### TASK DIRECTIONS
The response must contain every line below in which "ratio" appears.

---------------

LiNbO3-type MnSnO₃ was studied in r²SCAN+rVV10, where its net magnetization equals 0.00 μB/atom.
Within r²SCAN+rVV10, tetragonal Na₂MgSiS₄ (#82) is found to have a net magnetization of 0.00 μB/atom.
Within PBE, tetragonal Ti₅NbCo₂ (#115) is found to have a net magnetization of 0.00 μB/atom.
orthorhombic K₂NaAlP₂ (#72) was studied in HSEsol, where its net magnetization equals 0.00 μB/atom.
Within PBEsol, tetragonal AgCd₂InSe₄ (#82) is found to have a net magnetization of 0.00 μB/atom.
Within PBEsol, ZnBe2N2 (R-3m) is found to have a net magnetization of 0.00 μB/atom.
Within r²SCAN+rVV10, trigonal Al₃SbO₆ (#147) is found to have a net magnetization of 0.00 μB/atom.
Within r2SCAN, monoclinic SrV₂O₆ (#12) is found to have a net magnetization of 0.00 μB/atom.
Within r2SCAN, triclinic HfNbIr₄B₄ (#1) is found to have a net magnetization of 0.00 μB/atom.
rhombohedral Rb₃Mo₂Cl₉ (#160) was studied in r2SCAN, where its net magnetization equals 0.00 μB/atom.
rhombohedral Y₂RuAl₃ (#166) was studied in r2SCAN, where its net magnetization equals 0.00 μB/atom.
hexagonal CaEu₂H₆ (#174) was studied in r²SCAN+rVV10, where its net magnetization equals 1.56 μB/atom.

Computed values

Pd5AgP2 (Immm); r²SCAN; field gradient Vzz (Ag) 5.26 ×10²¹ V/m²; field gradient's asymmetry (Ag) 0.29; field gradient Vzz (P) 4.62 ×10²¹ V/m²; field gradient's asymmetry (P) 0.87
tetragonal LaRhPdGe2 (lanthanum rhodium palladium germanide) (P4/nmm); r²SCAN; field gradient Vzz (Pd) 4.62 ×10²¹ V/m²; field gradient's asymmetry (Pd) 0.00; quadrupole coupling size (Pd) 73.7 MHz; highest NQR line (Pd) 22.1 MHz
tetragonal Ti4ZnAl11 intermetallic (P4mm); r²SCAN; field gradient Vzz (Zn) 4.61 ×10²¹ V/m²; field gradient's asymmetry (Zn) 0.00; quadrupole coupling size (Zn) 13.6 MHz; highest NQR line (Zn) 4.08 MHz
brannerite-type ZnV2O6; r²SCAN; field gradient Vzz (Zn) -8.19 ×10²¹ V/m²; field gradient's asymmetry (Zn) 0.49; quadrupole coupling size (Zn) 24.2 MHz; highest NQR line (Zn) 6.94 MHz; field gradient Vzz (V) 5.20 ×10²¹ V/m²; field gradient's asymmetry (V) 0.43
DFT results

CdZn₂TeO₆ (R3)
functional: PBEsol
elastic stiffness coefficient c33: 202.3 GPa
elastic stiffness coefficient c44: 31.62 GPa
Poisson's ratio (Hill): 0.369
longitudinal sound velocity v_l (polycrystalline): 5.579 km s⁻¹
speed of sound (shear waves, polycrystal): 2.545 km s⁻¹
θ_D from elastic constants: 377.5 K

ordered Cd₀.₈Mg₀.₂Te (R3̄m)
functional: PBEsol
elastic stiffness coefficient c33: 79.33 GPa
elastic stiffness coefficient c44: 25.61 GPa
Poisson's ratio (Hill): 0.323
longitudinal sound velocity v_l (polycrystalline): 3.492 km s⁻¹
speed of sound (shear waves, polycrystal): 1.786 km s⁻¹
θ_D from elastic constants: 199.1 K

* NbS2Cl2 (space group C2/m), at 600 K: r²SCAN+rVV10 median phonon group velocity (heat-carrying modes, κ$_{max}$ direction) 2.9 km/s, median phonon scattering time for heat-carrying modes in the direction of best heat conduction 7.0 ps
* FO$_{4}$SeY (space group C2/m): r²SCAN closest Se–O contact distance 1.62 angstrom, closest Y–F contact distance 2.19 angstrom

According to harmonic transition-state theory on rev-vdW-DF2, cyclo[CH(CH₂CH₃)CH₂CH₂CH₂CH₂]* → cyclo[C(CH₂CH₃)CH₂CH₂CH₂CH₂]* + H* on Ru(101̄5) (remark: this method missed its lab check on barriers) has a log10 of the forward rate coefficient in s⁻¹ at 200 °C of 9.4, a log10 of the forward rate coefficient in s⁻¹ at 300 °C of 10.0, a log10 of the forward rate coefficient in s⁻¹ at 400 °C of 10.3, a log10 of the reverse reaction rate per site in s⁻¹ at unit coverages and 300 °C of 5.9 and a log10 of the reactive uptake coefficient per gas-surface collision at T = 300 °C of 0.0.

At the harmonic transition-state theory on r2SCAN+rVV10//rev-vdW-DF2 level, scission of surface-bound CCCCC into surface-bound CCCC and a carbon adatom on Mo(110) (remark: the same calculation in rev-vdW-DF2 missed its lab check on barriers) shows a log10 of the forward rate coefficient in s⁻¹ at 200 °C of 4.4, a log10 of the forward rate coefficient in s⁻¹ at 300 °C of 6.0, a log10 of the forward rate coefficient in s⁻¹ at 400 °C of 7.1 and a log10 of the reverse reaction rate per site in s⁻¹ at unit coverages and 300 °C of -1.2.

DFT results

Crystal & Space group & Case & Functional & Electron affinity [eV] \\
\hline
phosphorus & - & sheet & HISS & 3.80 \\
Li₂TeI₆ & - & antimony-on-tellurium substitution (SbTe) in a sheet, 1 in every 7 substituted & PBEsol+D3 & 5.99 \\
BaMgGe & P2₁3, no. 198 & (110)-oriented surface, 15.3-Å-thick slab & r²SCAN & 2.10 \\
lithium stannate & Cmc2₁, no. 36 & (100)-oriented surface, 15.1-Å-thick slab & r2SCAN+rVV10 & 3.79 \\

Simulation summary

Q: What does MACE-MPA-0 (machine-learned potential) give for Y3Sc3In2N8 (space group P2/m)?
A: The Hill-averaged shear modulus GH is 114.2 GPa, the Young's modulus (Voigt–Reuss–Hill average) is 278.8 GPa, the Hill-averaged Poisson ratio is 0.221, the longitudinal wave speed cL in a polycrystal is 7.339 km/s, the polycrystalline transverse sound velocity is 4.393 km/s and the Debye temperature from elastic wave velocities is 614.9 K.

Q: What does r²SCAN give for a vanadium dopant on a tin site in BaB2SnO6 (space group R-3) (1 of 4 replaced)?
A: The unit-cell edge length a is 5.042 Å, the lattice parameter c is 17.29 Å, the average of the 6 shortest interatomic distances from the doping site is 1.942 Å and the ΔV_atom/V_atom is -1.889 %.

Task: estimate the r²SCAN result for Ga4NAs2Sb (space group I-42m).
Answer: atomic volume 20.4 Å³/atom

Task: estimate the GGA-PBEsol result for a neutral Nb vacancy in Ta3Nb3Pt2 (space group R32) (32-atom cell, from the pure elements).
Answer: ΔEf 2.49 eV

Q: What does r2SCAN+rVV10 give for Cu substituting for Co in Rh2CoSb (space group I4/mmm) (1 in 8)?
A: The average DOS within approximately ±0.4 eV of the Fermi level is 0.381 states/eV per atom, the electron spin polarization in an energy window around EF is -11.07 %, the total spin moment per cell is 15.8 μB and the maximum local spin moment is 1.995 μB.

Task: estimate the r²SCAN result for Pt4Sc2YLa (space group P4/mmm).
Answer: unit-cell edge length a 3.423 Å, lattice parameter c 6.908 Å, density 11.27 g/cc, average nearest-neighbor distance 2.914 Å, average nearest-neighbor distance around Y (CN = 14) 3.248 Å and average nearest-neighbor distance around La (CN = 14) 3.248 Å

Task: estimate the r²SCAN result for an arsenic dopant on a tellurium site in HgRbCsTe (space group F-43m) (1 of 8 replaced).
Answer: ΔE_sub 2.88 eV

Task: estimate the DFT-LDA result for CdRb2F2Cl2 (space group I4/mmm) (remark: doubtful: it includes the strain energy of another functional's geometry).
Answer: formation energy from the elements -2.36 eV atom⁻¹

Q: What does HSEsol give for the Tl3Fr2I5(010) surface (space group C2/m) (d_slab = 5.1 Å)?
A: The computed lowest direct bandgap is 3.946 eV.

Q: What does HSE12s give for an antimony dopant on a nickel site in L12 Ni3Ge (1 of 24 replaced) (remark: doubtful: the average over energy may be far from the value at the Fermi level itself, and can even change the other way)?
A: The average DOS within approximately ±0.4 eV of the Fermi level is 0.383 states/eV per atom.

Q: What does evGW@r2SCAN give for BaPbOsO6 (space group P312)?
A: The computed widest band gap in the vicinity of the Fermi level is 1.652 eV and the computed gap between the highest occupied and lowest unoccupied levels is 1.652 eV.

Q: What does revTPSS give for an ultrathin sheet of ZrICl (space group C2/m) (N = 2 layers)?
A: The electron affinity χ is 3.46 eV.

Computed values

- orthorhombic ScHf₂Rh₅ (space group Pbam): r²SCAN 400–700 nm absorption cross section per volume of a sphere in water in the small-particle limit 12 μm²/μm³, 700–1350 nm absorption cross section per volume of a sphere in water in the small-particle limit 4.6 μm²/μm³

---------------

### RESPONSE FOR THIS EXERCISE
Poisson's ratio (Hill): 0.369
Poisson's ratio (Hill): 0.323
A: The Hill-averaged shear modulus GH is 114.2 GPa, the Young's modulus (Voigt–Reuss–Hill average) is 278.8 GPa, the Hill-averaged Poisson ratio is 0.221, the longitudinal wave speed cL in a polycrystal is 7.339 km/s, the polycrystalline transverse sound velocity is 4.393 km/s and the Debye temperature from elastic wave velocities is 614.9 K.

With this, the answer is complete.